What to do:
In the listing below, find the line with "(O) 18.0 Å³ |" and the line with "gap 0.32 eV |". Repeat those two lines and all lines between them exactly.
====
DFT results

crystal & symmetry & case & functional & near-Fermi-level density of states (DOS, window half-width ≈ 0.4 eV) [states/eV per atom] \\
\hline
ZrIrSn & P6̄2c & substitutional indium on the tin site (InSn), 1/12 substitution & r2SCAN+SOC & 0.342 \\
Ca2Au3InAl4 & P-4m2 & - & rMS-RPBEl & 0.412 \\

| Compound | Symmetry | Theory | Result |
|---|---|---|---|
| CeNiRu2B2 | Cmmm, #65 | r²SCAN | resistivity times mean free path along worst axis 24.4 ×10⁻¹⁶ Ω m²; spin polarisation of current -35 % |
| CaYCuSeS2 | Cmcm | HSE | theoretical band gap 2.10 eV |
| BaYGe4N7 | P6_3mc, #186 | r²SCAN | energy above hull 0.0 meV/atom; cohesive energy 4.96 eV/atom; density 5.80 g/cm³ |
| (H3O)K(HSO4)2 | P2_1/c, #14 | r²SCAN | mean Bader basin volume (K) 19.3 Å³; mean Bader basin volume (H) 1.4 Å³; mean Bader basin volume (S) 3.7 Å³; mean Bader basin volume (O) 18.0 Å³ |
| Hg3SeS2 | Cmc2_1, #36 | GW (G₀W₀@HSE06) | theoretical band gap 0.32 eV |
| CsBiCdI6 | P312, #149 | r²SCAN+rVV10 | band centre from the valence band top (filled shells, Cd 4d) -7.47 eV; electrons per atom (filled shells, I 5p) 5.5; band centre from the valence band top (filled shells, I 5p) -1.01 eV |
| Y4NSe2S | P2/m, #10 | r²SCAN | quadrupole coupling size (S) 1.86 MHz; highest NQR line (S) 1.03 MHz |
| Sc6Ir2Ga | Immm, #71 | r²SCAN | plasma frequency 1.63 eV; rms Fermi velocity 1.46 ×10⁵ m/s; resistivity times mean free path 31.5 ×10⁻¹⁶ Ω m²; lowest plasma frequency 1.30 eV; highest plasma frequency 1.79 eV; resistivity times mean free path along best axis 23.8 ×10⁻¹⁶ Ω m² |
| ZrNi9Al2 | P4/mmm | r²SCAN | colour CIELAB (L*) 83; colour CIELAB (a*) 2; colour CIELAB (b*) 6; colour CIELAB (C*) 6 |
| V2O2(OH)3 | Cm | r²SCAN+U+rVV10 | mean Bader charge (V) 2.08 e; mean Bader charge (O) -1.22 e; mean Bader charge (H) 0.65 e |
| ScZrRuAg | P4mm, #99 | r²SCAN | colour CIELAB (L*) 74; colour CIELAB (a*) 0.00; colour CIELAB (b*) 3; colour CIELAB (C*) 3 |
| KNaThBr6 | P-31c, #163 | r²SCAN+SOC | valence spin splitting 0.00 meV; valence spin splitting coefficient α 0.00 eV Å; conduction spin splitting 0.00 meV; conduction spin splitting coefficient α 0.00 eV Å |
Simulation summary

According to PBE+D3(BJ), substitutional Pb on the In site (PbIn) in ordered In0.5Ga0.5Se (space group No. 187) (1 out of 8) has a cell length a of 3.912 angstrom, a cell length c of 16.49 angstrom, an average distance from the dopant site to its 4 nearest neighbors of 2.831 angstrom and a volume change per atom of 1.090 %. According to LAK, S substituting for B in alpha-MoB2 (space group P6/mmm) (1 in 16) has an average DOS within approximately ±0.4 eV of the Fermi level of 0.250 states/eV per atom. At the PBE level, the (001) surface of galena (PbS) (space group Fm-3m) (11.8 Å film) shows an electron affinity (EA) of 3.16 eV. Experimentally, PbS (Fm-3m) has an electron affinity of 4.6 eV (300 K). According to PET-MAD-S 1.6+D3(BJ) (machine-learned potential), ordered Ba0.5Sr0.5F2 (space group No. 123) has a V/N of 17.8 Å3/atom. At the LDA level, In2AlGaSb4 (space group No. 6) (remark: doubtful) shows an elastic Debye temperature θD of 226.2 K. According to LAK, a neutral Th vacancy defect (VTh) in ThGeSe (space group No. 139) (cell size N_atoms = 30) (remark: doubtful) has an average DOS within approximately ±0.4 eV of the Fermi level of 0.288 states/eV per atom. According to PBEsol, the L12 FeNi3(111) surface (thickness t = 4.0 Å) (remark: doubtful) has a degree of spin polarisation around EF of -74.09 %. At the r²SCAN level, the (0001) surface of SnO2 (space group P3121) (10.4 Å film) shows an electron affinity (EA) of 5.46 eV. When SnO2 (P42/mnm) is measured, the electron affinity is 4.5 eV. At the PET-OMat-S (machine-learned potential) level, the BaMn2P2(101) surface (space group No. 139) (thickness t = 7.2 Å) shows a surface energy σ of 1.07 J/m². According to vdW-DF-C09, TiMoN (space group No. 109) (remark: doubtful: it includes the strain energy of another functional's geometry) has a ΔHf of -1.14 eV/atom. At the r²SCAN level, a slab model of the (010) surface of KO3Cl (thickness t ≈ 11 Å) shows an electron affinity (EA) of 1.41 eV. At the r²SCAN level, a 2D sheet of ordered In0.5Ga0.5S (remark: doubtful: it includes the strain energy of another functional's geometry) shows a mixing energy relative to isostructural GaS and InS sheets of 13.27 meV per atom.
====
Solution to the exercise:
| (H3O)K(HSO4)2 | P2_1/c, #14 | r²SCAN | mean Bader basin volume (K) 19.3 Å³; mean Bader basin volume (H) 1.4 Å³; mean Bader basin volume (S) 3.7 Å³; mean Bader basin volume (O) 18.0 Å³ |
| Hg3SeS2 | Cmc2_1, #36 | GW (G₀W₀@HSE06) | theoretical band gap 0.32 eV |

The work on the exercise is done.